**DIRECTIONS:** The records sit below. Return every line in them that holds the word "formula".
BEGIN ENTRIES SHOWN
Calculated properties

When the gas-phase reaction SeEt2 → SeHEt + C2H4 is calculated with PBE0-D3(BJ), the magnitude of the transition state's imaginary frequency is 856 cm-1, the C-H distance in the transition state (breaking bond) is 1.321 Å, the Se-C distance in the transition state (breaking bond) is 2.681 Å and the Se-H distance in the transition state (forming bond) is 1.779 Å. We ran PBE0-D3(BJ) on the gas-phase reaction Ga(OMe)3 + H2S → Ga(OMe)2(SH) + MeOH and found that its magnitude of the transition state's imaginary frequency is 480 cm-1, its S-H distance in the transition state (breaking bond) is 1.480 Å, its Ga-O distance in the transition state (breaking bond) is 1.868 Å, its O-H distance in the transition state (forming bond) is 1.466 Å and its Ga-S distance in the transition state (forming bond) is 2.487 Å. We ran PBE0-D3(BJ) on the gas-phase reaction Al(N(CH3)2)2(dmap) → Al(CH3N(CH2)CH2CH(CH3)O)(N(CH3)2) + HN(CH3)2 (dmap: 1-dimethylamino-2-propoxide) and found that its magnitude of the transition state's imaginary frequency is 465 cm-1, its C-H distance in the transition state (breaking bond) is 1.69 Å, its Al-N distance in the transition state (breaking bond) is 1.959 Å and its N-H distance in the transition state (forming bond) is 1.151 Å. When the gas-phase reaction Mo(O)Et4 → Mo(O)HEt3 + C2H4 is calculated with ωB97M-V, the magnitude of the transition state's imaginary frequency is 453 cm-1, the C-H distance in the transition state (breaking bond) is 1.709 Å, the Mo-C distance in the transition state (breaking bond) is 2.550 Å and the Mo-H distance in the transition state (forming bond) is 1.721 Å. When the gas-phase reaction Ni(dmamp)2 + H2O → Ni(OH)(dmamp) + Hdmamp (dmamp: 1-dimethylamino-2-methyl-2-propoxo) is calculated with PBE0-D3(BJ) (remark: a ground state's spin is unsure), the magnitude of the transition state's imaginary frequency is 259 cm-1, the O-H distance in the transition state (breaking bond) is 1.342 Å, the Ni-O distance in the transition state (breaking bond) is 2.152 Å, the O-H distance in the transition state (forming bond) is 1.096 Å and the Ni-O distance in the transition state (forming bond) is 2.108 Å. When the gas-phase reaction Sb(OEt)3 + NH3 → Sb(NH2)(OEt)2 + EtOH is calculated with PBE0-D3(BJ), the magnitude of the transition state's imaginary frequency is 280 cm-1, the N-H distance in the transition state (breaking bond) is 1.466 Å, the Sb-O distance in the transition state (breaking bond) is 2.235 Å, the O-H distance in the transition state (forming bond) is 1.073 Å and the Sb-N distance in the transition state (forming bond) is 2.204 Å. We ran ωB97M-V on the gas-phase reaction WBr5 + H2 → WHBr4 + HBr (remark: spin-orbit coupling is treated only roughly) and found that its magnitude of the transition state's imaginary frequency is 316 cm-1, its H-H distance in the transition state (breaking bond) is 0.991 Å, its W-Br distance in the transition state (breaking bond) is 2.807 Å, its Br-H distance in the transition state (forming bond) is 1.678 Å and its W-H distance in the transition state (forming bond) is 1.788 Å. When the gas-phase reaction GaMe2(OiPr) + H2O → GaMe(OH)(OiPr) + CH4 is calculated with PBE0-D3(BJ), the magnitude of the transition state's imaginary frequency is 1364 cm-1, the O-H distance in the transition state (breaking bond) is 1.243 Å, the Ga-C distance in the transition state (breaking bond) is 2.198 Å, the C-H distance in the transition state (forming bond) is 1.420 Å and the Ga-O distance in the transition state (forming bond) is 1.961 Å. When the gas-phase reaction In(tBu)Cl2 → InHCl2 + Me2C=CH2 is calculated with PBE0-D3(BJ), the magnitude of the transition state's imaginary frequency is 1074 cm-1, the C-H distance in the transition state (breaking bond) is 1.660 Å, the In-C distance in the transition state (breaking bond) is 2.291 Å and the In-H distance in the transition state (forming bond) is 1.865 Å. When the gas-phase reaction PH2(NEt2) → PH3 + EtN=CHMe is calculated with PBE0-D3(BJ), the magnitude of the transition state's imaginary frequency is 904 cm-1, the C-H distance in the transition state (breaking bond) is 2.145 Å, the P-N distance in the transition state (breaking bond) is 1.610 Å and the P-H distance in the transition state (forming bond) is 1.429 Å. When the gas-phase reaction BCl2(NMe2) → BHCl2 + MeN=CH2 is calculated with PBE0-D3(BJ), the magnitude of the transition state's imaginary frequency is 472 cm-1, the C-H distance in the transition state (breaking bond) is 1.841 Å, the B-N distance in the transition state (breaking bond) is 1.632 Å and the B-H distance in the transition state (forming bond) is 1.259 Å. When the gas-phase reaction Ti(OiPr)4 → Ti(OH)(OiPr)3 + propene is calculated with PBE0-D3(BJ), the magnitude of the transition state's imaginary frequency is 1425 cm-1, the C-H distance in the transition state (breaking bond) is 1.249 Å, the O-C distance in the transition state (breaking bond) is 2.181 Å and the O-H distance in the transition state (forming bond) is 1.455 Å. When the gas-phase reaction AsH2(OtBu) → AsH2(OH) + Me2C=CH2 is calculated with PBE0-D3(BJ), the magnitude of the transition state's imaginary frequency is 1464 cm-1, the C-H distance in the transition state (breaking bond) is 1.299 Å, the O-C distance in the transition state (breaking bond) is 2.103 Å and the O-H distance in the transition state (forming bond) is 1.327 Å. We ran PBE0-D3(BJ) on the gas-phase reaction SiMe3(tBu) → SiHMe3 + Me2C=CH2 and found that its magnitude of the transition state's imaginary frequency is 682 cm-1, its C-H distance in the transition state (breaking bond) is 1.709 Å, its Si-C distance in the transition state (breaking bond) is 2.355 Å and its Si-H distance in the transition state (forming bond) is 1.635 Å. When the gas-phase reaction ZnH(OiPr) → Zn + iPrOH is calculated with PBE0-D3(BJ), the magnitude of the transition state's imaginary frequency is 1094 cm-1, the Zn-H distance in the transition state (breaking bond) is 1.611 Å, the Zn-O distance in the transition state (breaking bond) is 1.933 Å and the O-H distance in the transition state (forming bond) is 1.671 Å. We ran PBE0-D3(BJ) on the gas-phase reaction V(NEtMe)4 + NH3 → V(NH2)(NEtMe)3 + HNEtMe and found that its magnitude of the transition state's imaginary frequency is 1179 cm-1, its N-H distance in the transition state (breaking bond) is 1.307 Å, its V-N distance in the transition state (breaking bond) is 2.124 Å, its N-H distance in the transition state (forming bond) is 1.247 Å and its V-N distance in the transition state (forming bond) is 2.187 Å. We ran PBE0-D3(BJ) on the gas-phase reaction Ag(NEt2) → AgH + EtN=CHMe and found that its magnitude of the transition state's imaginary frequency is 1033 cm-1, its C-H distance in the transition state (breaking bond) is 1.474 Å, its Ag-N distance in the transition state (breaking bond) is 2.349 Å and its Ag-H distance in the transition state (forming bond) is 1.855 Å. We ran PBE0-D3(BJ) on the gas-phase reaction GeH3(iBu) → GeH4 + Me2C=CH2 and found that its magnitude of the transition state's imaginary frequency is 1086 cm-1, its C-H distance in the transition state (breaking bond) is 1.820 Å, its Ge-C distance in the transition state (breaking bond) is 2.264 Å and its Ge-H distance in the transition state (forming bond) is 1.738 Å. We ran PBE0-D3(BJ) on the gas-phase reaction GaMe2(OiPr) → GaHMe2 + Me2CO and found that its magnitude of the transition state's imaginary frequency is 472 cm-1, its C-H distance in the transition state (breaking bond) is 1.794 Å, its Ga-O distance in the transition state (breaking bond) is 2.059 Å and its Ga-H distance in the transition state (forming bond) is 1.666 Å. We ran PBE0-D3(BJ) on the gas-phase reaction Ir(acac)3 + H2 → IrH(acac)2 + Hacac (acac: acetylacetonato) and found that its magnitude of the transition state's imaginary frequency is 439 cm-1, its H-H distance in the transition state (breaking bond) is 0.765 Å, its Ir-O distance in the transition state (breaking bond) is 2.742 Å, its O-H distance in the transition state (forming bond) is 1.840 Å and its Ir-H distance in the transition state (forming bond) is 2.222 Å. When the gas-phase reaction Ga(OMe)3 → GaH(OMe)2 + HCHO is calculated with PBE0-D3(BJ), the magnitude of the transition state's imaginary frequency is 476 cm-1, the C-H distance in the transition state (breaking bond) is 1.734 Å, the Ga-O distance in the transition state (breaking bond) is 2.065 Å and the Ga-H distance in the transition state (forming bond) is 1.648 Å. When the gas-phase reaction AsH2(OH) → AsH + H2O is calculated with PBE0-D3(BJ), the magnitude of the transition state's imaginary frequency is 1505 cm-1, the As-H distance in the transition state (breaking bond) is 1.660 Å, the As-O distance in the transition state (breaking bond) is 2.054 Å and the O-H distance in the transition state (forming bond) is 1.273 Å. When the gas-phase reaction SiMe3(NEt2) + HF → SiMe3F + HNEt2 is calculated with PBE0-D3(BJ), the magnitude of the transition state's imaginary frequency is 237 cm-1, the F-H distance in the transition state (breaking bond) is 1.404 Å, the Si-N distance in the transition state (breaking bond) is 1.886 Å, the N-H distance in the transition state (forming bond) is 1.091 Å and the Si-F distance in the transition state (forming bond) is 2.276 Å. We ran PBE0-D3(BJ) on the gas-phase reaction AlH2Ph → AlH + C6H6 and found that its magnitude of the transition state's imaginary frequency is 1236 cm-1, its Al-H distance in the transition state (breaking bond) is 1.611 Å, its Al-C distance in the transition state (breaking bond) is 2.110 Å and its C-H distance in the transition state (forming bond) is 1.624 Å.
END ENTRIES SHOWN
BEGIN ENTRIES SHOWN
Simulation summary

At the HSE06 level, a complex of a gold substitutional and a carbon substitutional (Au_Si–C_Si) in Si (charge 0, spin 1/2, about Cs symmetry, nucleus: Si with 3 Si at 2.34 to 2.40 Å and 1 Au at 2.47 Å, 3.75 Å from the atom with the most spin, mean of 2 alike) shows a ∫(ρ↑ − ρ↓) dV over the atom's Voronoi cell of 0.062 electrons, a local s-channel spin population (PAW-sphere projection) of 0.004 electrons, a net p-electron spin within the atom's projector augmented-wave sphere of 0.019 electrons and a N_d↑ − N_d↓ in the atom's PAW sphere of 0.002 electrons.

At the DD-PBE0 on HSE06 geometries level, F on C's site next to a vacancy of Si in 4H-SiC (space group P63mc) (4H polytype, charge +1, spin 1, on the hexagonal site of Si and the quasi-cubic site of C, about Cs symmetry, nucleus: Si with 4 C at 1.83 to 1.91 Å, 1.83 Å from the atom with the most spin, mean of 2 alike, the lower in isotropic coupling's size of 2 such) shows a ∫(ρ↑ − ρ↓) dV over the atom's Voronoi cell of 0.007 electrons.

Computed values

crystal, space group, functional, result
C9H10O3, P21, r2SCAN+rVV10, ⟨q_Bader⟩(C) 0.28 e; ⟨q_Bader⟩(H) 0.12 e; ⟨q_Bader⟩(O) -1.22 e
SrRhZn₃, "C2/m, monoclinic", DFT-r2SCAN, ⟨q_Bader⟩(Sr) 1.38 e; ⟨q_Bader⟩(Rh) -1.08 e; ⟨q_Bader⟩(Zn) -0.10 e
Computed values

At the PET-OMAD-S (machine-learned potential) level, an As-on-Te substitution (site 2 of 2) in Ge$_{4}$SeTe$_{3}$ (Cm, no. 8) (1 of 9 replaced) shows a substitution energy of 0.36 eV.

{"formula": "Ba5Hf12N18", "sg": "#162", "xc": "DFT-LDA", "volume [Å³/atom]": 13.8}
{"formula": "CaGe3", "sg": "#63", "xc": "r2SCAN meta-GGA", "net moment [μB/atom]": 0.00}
END ENTRIES SHOWN
**WORKED SOLUTION:**
{"formula": "Ba5Hf12N18", "sg": "#162", "xc": "DFT-LDA", "volume [Å³/atom]": 13.8}
{"formula": "CaGe3", "sg": "#63", "xc": "r2SCAN meta-GGA", "net moment [μB/atom]": 0.00}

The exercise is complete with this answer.